[What the exercise asks] From the records below, extract only the lines running from the line with "Zr36Nb9Ga5Pt2 (space group" to the line with "TaNbMn4 (space group", both lines included, reproducing them exactly.

[Data shown]
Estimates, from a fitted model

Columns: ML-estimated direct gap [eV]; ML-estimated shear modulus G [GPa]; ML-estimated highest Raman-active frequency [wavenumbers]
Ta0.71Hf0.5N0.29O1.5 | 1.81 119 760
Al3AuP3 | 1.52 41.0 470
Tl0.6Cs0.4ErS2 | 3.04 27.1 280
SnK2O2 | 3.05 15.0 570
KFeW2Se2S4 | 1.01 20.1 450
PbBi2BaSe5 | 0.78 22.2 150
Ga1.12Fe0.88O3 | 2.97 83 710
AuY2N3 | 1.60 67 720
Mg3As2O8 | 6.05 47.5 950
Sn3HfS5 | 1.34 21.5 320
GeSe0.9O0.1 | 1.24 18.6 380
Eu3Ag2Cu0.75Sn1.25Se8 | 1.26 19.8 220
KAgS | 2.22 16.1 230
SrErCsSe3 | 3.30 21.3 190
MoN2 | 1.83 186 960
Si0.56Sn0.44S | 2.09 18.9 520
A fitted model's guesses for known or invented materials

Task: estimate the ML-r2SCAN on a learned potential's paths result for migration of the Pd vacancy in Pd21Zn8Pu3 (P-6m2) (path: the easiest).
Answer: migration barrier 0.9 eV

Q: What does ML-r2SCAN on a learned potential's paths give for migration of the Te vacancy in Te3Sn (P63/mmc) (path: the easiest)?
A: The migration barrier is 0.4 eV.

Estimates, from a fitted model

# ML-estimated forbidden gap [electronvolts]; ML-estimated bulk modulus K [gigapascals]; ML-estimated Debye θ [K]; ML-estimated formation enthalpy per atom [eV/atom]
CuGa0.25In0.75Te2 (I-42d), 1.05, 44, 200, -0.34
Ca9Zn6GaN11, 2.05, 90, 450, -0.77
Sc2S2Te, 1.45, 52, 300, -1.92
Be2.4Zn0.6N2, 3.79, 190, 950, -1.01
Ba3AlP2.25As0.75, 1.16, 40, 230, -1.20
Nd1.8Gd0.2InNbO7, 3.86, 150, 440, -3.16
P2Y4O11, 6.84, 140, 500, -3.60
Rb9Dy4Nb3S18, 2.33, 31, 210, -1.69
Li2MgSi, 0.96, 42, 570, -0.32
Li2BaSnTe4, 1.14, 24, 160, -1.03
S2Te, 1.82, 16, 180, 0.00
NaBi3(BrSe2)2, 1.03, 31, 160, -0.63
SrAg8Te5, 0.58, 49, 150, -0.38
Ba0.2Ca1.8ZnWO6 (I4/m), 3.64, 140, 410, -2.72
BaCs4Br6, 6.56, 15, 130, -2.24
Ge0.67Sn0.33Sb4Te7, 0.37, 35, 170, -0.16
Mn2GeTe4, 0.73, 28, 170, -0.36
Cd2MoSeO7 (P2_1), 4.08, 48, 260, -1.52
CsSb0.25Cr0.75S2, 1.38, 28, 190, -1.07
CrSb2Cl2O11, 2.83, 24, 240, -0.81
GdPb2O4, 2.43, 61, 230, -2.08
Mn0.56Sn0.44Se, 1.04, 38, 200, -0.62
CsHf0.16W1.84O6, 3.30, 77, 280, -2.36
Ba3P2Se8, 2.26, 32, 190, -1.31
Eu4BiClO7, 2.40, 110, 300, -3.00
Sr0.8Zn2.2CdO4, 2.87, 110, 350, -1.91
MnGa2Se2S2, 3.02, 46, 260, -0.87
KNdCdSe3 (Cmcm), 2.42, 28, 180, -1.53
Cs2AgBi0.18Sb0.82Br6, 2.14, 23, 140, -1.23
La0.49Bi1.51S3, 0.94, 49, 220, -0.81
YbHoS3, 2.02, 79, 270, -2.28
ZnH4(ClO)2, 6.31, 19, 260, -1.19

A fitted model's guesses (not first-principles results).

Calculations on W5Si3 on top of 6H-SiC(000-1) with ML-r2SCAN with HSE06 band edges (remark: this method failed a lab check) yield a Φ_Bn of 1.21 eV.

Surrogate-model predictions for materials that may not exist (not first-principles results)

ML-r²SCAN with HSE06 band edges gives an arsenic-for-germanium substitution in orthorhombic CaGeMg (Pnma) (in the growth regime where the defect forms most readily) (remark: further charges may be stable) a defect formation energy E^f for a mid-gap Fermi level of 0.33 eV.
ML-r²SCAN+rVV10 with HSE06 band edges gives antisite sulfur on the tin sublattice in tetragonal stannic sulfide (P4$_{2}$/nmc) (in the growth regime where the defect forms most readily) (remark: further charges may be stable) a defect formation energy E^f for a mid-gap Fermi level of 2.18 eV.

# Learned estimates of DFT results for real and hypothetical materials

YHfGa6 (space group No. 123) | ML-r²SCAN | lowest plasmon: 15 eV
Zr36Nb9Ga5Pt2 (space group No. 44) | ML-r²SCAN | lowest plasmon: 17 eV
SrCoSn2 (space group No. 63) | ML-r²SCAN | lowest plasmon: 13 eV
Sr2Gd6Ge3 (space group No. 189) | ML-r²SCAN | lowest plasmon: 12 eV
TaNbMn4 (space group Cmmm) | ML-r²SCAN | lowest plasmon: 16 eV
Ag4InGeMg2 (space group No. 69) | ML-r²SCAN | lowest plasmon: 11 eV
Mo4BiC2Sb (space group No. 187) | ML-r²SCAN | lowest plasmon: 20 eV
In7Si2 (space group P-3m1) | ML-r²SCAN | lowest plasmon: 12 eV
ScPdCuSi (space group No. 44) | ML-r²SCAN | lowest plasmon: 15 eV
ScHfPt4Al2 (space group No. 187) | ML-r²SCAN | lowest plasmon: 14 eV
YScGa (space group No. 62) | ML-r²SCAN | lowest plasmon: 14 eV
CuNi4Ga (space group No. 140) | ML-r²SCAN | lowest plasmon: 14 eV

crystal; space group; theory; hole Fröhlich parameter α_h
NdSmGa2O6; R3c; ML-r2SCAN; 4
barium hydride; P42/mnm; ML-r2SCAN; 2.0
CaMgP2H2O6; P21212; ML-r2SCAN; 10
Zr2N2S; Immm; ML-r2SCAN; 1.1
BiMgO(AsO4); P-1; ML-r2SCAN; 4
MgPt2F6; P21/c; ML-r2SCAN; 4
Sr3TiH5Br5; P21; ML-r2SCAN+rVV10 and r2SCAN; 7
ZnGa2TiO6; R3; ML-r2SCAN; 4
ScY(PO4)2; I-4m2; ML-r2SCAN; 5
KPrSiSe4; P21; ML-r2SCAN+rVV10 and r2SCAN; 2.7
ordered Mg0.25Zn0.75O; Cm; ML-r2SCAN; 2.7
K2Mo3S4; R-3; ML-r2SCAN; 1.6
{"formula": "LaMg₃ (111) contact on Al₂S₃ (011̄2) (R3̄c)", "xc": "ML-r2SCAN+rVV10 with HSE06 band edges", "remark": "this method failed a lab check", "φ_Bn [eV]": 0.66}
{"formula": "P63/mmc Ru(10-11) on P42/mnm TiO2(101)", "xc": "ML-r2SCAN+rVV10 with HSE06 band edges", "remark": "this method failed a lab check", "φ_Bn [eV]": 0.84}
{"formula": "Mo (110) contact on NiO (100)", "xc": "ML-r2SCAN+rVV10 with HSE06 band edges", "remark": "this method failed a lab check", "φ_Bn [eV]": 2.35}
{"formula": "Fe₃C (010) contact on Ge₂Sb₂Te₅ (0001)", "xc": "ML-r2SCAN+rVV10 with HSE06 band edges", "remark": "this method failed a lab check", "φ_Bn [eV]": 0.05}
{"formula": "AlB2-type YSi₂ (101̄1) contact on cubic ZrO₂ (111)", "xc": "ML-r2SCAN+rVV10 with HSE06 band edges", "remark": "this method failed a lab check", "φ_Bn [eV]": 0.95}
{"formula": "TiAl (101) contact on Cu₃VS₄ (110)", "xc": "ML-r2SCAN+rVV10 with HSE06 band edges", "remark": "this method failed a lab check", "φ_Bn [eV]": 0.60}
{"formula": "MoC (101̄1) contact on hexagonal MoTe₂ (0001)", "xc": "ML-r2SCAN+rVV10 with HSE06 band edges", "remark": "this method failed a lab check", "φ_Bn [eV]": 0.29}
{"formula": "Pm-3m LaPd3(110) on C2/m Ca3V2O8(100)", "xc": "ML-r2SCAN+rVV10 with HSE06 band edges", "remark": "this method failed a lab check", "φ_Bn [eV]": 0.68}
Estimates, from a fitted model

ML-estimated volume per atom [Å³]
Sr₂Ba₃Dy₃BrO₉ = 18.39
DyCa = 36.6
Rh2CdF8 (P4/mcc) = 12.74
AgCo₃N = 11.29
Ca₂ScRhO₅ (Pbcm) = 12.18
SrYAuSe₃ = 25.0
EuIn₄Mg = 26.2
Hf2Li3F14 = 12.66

[Result of this task]
Zr36Nb9Ga5Pt2 (space group No. 44) | ML-r²SCAN | lowest plasmon: 17 eV
SrCoSn2 (space group No. 63) | ML-r²SCAN | lowest plasmon: 13 eV
Sr2Gd6Ge3 (space group No. 189) | ML-r²SCAN | lowest plasmon: 12 eV
TaNbMn4 (space group Cmmm) | ML-r²SCAN | lowest plasmon: 16 eV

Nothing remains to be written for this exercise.